__GOAL OF THE EXERCISE__
Output only the lines below from the one containing "FeInS: 0.62, 2.15, -0.40, 18.58" to the one containing "AsSe0.97S0.03I: 1.78, 1.04, -0.15, 30.1", exactly as written, both ends kept.

------ INFORMATION SUPPLIED ------

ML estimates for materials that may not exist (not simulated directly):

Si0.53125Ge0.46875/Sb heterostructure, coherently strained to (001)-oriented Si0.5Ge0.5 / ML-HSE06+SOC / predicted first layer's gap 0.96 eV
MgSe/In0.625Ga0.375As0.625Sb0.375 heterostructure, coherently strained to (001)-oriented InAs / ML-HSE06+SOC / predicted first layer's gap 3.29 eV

------
------ INFORMATION SUPPLIED ------

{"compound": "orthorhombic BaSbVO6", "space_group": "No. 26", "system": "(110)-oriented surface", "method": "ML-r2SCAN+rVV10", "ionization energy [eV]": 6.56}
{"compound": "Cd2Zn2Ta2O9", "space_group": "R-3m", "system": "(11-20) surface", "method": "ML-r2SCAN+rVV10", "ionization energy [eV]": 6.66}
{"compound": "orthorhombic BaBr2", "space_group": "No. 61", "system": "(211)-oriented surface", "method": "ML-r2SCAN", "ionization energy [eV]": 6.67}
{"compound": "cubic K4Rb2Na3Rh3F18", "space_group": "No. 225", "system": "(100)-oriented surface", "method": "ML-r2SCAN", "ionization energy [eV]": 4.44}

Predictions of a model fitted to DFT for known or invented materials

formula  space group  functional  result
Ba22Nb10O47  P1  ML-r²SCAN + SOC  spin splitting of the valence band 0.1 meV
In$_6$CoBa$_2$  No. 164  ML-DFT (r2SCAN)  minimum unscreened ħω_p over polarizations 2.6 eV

------
------ INFORMATION SUPPLIED ------

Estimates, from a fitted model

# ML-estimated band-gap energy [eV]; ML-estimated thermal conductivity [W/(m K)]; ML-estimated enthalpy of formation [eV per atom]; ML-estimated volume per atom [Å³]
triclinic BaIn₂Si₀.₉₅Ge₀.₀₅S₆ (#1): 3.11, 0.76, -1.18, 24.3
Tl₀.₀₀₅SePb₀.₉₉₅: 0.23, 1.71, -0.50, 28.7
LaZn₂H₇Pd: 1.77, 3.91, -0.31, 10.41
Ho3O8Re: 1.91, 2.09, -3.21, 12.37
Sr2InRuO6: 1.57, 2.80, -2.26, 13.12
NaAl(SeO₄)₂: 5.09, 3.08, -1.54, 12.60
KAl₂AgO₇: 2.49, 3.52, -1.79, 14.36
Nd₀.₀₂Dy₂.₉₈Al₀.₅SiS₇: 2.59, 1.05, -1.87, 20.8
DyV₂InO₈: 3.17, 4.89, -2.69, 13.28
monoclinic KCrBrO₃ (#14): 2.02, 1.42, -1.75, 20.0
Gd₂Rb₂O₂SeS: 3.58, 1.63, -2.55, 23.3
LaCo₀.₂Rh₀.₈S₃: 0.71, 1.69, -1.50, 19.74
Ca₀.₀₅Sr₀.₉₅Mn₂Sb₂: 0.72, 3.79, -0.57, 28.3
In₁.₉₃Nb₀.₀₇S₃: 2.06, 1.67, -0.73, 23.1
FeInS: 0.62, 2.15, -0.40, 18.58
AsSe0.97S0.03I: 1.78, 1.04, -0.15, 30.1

------

__SOLUTION__
FeInS: 0.62, 2.15, -0.40, 18.58
AsSe0.97S0.03I: 1.78, 1.04, -0.15, 30.1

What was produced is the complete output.